[Assignment] Up to and including the line with "Estimates from a", copy the records below exactly from their first line.

-- Source data follows --

ML estimates for possibly hypothetical materials (not simulated directly).

Sr₂IrO₃ (space group Immm) by ML-r²SCAN -> visible light transmittance of a 10 nm film 82 %
TiHfCa₄Ge₂ (space group Amm2) by ML-r²SCAN -> visible light transmittance of a 10 nm film 31 %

Estimates from a network trained on simulations for known or invented materials (not first-principles results).

Within an ML model of a learned potential, a-As46Te43Ga11 is found to have a mass per unit volume of 5.2 g/cm³. amorphous Sb79Al14Y7 oxide was studied in an ML model of a learned potential, where its mass per unit volume equals 4.4 g/cm³. amorphous Sr44Si34Al22 oxynitride with 7% N was studied in an ML model of a learned potential, where its mass per unit volume equals 3.5 g/cm³. Within an ML model of a learned potential, amorphous As84Al16 oxide is found to have a mass per unit volume of 3.4 g/cm³. Within an ML model of a learned potential, a-Te39Ge22S21Si11Ga7 is found to have a mass per unit volume of 4.3 g/cm³. Within an ML model of a learned potential, amorphous Sb31Si8Se56Co5 is found to have a mass per unit volume of 4.7 g/cm³. Within an ML model of a learned potential, amorphous Si56Y38V6 oxide is found to have a mass per unit volume of 3.5 g/cm³. a-S33As28Ge18Si13Se8 was studied in an ML model of a learned potential, where its mass per unit volume equals 3.3 g/cm³. Within an ML model of a learned potential, a-S42Ga35Se15Sb8 is found to have a mass per unit volume of 3.9 g/cm³. amorphous Al47Sc27Sr22Ti4 oxide was studied in an ML model of a learned potential, where its mass per unit volume equals 3.5 g/cm³. Within an ML model of a learned potential, a-Se66As25Ge5Ga4 is found to have a mass per unit volume of 4.2 g/cm³. Within an ML model of a learned potential, a-Se89Si11 is found to have a mass per unit volume of 3.8 g/cm³.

# Approximate values from a learned model for materials that may not exist

Calculations on monoclinic C12H12W2O4Ca2 (C2/c, #15) with ML-r2SCAN + SOC yield a spin-splitting coefficient αVB of 0.0000 eV Å.
With ML-DFT-r2SCAN, we obtain for rhombohedral Fe3 Ho1 Ni4 (R-3m, #166) a spectral reflectance R(λ) at 450 nm of 56.6 %.
Calculations on the (001) face of monoclinic Cd1 Na2 Se3 Si1 Te1 (Cm, #8) (from the bulk band edges) with ML-DFT-HSE06 yield an electron affinity (EA) of 2.60 eV.
With ML-DFT-r2SCAN, we obtain for hexagonal Eu1 Ga1 Sn1 (P63/mmc, #194) an absorption cross section per unit volume of a small sphere in water from 400 to 700 nm of 11.3 μm²/μm³.
With ML-r2SCAN with HSE06 band edges, we obtain for interstitial beryllium (Be_i) in monoclinic ordered Mg0.75Cd0.25Be2Se3 (Pm, #6) (in the growth that favours it most) (remark: further charges may be stable) an energy of formation for net charge -1 with the electron chemical potential at the VBM of 6.75 eV.
Calculations on rhombohedral Ba2 O6 Sn1 W1 (R3, #146) with ML-DFT-r2SCAN yield a vibrational free energy F_vib at T = 600 K of -113 meV per atom.
Calculations on rhombohedral As4 Ba3 Si1 Sr1 (R3m, #160) with ML-DFT-r2SCAN yield a mass per unit volume of 4.78 g/cm3.
Calculations on orthorhombic Ag1 Bi1 In2 Re1 (Cmcm, #63) with ML-DFT-r2SCAN yield an interband part of Im ε(ω) at a photon energy of 0.5 eV of 32.7.
With ML-r2SCAN+rVV10, we obtain for Pb(001) on a zircon-structured YVO4(110) substrate an equilibrium interface separation deq of 2.59 Å.
Calculations on Hf9Mg4Ti2Ni9 (P-31m) with ML-DFT-r2SCAN yield a C33 of 182 GPa.
With ML-DFT-r2SCAN, we obtain for rhombohedral In1 Si2 Sr4 (R-3m, #166) a spectral reflectance R(λ) at 550 nm of 45.5 %.
With ML-r2SCAN+rVV10 and r2SCAN, we obtain for monoclinic C4H6NiS6 (P21/c, #14) a highest polar longitudinal optical phonon frequency of 2949 cm-1.
Calculations on orthorhombic Ca1 Er2 Se4 (Pnma, #62) (at 300 K) with ML-DFT-r2SCAN yield a lattice thermal conductivity at a grain size of 100 nm of 1.64 W/mK.
Calculations on Al2Se2Te (I41md) (at 300 K) with ML-r2SCAN+rVV10 yield a median vg of heat-carrying phonons of 1.87 km/s.
Calculations on tetragonal Co3 Mn4 Pt1 Sc2 (P-4m2, #115) with ML-DFT-r2SCAN yield a wavelength at the reflectance minimum of 500 nm.
With ML-DFT-r2SCAN, we obtain for orthorhombic La1 Pt1 Zn1 (Imma, #74) an interband part of Im ε(ω) at a photon energy of 1.25 eV of 28.7.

-- Source data concluded --

[Answer space]
ML estimates for possibly hypothetical materials (not simulated directly).

Sr₂IrO₃ (space group Immm) by ML-r²SCAN -> visible light transmittance of a 10 nm film 82 %
TiHfCa₄Ge₂ (space group Amm2) by ML-r²SCAN -> visible light transmittance of a 10 nm film 31 %

Estimates from a network trained on simulations for known or invented materials (not first-principles results).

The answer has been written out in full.